## Problem to work on
Write out, word for word, the first line of the data below and every line after it through the one containing "2H-MoS₂ (P6₃/mmc, hexagonal), Mo-site".

Segment Start: Material provided

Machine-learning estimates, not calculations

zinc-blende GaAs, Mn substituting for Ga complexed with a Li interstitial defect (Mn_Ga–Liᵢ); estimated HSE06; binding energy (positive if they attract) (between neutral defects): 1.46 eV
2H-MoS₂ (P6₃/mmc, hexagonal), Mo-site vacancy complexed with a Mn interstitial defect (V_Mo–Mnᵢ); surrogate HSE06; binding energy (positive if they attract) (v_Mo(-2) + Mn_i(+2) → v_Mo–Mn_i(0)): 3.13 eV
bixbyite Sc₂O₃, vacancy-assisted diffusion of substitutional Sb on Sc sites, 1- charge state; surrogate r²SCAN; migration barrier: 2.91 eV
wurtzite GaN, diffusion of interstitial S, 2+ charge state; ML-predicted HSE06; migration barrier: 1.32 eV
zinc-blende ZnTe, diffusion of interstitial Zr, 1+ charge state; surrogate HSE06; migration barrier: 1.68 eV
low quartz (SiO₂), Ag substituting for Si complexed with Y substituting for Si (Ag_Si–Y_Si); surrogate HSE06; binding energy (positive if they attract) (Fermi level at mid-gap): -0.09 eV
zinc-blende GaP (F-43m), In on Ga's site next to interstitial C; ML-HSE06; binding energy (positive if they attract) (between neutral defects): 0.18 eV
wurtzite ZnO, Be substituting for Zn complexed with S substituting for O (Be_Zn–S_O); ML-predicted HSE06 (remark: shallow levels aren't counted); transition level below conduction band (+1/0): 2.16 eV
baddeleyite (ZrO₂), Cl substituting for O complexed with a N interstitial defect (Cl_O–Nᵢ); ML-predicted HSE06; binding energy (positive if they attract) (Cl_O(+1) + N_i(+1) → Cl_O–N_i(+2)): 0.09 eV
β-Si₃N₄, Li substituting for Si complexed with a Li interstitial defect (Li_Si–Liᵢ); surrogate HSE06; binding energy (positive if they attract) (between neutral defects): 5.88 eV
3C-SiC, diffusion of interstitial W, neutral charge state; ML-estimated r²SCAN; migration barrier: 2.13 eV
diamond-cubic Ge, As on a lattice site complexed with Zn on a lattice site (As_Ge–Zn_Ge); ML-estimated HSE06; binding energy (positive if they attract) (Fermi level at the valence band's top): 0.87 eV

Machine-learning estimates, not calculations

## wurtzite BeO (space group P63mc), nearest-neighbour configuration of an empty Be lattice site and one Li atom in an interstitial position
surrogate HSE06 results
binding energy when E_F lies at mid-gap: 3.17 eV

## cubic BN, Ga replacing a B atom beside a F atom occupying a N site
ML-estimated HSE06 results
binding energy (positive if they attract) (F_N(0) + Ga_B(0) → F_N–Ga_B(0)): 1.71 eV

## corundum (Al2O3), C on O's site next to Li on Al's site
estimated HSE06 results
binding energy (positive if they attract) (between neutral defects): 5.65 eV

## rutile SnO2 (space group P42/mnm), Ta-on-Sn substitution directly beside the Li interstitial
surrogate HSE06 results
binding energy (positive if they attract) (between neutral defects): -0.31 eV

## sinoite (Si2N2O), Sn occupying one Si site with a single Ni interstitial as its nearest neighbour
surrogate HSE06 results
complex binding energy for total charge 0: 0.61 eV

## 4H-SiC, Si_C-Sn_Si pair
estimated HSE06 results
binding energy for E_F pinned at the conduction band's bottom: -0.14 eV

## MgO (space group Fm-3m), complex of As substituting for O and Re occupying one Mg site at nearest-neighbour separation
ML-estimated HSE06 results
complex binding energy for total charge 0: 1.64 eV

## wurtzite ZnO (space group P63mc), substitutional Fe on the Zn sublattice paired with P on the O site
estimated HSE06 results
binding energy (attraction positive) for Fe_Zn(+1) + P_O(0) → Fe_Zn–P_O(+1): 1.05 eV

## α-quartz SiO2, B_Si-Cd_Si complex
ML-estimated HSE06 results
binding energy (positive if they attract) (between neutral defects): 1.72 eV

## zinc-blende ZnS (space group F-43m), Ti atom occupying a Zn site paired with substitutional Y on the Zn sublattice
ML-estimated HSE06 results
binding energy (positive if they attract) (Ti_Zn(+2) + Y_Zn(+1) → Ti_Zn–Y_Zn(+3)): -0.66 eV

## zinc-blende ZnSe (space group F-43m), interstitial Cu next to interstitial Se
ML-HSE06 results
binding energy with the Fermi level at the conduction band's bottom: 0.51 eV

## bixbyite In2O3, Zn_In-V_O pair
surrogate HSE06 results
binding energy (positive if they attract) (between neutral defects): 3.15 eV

Segment End: Material provided

## Output of the exercise
Machine-learning estimates, not calculations

zinc-blende GaAs, Mn substituting for Ga complexed with a Li interstitial defect (Mn_Ga–Liᵢ); estimated HSE06; binding energy (positive if they attract) (between neutral defects): 1.46 eV
2H-MoS₂ (P6₃/mmc, hexagonal), Mo-site vacancy complexed with a Mn interstitial defect (V_Mo–Mnᵢ); surrogate HSE06; binding energy (positive if they attract) (v_Mo(-2) + Mn_i(+2) → v_Mo–Mn_i(0)): 3.13 eV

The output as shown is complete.